**REQUIREMENT:** Set down, please, exactly the lines below that run from the line with "O -4.139 -4.324 1.093" to the line with "O -8.145 -8.359 3.291", both lines included.

Saved data entries
+ + +

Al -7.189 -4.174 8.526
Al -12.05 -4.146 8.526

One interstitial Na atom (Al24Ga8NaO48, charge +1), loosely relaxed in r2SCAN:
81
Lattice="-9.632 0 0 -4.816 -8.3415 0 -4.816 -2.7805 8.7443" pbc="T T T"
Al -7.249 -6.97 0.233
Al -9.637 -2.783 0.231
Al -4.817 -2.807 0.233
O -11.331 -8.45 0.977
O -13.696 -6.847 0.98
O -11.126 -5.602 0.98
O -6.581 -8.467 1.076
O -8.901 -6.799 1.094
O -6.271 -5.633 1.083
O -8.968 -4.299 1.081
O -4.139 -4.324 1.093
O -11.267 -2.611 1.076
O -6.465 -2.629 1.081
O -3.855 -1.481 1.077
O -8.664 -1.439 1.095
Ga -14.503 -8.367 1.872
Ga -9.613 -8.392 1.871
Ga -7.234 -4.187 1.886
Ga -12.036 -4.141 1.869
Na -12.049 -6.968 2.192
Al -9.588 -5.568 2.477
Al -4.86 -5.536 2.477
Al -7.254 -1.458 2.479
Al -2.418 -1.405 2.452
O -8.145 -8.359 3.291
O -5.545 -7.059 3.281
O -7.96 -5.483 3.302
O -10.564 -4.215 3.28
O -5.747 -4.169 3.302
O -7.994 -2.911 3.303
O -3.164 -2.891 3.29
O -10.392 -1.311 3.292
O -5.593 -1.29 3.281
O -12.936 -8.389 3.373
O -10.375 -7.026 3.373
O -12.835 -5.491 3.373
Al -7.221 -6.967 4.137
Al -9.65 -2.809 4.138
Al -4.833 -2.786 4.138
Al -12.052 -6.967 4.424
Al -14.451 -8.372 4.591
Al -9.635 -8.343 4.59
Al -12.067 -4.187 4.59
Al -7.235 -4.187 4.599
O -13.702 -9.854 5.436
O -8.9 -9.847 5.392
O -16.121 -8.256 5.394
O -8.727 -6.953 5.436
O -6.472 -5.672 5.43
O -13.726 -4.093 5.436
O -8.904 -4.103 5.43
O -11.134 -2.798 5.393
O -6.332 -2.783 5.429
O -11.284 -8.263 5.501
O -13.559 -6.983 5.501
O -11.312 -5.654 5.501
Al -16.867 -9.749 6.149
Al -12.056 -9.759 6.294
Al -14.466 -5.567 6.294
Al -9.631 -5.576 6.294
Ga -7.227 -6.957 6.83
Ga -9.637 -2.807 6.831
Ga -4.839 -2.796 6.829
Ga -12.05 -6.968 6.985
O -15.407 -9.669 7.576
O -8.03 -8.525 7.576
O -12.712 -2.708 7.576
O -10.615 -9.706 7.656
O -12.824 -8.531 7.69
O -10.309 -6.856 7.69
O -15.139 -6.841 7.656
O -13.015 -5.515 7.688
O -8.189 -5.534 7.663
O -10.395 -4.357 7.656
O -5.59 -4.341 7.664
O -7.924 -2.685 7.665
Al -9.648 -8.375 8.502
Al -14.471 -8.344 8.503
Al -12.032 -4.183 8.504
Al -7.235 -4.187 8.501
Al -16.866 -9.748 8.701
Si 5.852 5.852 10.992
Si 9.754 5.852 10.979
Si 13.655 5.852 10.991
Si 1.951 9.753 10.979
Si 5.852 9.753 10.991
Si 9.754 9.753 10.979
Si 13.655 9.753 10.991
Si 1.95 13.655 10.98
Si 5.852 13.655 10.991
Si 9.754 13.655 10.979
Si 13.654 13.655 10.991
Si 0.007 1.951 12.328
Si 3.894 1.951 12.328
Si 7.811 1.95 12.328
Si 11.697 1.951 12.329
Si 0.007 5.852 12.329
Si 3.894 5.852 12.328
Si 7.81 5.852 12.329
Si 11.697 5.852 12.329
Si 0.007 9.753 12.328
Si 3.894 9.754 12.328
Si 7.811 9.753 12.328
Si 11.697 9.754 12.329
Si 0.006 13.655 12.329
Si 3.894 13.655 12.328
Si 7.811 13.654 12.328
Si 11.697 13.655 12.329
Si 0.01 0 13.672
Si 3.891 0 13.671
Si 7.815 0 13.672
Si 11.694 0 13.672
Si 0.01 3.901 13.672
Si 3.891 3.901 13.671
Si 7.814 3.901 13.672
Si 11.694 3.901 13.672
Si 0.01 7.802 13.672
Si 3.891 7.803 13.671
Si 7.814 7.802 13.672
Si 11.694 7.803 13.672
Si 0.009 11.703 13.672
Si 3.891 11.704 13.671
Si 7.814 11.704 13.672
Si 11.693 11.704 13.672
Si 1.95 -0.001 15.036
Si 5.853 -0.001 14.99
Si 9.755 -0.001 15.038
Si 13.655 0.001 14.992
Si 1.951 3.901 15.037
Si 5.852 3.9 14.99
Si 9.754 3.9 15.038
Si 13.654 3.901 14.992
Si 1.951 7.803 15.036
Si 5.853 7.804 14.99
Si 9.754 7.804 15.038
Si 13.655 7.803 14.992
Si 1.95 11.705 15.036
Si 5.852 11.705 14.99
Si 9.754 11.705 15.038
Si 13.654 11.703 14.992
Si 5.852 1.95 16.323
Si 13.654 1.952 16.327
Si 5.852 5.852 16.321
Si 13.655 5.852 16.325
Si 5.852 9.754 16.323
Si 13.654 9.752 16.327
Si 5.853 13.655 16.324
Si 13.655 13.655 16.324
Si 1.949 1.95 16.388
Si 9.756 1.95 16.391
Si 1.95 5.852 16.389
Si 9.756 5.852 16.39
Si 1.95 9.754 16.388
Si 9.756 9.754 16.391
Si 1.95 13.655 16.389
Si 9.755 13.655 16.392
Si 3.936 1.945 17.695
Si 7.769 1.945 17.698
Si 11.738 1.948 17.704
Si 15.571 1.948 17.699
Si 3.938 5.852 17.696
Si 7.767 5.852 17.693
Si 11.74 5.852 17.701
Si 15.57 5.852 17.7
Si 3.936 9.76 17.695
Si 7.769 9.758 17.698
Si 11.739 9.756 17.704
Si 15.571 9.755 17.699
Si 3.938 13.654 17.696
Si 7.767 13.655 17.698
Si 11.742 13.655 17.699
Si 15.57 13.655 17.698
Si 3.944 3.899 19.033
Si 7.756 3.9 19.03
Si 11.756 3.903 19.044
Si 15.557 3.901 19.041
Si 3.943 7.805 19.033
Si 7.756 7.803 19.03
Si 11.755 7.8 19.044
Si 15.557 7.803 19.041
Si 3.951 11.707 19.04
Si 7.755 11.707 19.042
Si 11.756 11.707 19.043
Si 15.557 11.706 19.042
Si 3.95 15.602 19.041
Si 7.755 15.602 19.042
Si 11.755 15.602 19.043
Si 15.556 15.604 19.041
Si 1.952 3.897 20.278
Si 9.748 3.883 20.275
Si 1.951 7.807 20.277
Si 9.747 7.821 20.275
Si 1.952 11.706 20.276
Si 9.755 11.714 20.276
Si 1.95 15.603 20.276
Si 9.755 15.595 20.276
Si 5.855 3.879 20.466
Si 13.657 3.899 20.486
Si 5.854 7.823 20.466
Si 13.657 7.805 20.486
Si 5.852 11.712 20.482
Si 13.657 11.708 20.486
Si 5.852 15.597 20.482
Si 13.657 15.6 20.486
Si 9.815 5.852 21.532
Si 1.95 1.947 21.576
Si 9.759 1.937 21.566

+ + +

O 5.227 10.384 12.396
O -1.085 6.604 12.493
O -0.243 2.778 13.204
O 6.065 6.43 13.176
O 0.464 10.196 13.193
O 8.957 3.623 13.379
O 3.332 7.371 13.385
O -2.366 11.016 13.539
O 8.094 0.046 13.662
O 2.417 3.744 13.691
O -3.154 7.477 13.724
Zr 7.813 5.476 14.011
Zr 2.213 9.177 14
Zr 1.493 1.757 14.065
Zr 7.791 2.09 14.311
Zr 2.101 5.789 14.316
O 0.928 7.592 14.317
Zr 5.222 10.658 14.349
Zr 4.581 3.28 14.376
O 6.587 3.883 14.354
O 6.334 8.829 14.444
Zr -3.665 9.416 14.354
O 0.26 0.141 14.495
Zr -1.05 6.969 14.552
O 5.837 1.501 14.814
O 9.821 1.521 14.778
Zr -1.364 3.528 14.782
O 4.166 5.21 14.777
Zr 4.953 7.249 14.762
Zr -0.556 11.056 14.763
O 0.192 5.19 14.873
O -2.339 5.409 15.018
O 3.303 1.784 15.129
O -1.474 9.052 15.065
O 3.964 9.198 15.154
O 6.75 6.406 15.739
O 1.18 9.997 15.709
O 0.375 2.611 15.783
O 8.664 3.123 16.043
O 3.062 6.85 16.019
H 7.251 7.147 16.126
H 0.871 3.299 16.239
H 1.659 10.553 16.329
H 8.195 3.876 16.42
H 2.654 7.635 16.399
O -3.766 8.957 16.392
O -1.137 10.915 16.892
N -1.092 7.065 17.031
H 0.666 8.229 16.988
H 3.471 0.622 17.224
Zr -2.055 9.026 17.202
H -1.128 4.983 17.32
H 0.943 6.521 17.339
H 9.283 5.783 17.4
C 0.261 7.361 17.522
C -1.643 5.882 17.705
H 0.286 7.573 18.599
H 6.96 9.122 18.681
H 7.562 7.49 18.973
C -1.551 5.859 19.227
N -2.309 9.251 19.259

+ + +

**RESULT:**
O -4.139 -4.324 1.093
O -11.267 -2.611 1.076
O -6.465 -2.629 1.081
O -3.855 -1.481 1.077
O -8.664 -1.439 1.095
Ga -14.503 -8.367 1.872
Ga -9.613 -8.392 1.871
Ga -7.234 -4.187 1.886
Ga -12.036 -4.141 1.869
Na -12.049 -6.968 2.192
Al -9.588 -5.568 2.477
Al -4.86 -5.536 2.477
Al -7.254 -1.458 2.479
Al -2.418 -1.405 2.452
O -8.145 -8.359 3.291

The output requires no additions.